• _AIM OF THE TASK_: Look through the data below for the line with "PBEsol run on Na2IrO4", and transcribe it exactly together with each line after it up to and including the line with "r2SCAN run on Au6PdMg". Give nothing else.
--- WORKING DATA ---
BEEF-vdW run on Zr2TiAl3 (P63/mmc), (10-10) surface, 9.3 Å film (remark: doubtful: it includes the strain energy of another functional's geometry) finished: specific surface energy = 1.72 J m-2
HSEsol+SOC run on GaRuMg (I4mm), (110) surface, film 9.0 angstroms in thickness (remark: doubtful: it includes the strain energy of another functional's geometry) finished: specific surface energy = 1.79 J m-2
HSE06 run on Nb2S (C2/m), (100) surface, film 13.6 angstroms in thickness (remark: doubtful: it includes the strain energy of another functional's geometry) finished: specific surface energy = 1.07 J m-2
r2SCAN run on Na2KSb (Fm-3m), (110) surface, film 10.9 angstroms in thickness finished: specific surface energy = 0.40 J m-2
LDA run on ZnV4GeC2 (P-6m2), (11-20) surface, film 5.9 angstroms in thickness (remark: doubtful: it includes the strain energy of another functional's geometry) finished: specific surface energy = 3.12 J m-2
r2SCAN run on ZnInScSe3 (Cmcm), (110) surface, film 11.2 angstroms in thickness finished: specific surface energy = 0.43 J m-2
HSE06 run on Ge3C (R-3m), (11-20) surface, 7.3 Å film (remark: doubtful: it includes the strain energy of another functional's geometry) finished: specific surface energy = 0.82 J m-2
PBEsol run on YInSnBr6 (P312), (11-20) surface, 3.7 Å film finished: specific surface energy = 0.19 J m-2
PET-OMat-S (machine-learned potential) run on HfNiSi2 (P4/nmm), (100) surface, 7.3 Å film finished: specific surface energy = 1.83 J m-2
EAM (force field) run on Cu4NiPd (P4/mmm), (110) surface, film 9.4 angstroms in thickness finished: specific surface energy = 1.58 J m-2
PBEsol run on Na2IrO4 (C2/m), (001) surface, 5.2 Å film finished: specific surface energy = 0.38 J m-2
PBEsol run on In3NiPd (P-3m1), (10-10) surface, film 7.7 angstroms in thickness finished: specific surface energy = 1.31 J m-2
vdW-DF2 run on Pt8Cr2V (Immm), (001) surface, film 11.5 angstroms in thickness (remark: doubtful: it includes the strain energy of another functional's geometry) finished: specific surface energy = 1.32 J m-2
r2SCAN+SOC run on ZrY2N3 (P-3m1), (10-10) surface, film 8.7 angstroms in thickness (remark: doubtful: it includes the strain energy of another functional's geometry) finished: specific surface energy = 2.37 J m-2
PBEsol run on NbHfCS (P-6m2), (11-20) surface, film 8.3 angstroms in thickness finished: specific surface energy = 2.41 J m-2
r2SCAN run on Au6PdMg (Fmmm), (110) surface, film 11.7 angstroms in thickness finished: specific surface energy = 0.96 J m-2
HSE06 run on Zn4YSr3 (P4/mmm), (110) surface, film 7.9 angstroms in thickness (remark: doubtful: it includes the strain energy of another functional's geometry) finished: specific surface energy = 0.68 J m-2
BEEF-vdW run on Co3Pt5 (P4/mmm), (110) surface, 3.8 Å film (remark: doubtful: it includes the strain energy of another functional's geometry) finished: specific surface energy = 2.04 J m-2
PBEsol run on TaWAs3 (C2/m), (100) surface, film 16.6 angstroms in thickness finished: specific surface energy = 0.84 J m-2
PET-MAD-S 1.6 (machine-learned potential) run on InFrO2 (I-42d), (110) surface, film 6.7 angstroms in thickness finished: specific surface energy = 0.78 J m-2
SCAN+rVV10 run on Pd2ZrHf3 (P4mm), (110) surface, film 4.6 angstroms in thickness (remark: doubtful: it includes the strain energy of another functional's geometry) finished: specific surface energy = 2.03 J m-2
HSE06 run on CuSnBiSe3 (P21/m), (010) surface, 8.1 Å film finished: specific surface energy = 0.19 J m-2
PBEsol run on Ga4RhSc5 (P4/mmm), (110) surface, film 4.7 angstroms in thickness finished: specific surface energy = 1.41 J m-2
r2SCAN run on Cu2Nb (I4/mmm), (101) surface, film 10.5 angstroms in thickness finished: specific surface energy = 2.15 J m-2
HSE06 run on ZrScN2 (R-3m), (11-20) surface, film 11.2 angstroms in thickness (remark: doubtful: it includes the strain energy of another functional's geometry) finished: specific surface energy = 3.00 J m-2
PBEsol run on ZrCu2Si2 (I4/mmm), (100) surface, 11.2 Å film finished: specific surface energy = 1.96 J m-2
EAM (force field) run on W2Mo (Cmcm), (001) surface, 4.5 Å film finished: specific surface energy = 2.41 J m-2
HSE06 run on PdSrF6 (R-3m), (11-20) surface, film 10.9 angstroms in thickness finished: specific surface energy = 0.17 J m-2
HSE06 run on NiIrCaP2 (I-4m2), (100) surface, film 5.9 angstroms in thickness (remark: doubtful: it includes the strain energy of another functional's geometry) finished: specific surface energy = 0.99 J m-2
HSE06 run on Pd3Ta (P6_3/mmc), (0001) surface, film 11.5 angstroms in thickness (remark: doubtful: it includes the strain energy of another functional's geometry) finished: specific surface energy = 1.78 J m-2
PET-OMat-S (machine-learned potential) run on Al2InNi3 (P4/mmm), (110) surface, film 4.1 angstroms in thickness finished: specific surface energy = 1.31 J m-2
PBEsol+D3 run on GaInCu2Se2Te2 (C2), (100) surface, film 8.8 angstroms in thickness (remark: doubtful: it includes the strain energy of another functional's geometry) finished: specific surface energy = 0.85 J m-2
---
• _RESPONSE TO THIS TASK_:
PBEsol run on Na2IrO4 (C2/m), (001) surface, 5.2 Å film finished: specific surface energy = 0.38 J m-2
PBEsol run on In3NiPd (P-3m1), (10-10) surface, film 7.7 angstroms in thickness finished: specific surface energy = 1.31 J m-2
vdW-DF2 run on Pt8Cr2V (Immm), (001) surface, film 11.5 angstroms in thickness (remark: doubtful: it includes the strain energy of another functional's geometry) finished: specific surface energy = 1.32 J m-2
r2SCAN+SOC run on ZrY2N3 (P-3m1), (10-10) surface, film 8.7 angstroms in thickness (remark: doubtful: it includes the strain energy of another functional's geometry) finished: specific surface energy = 2.37 J m-2
PBEsol run on NbHfCS (P-6m2), (11-20) surface, film 8.3 angstroms in thickness finished: specific surface energy = 2.41 J m-2
r2SCAN run on Au6PdMg (Fmmm), (110) surface, film 11.7 angstroms in thickness finished: specific surface energy = 0.96 J m-2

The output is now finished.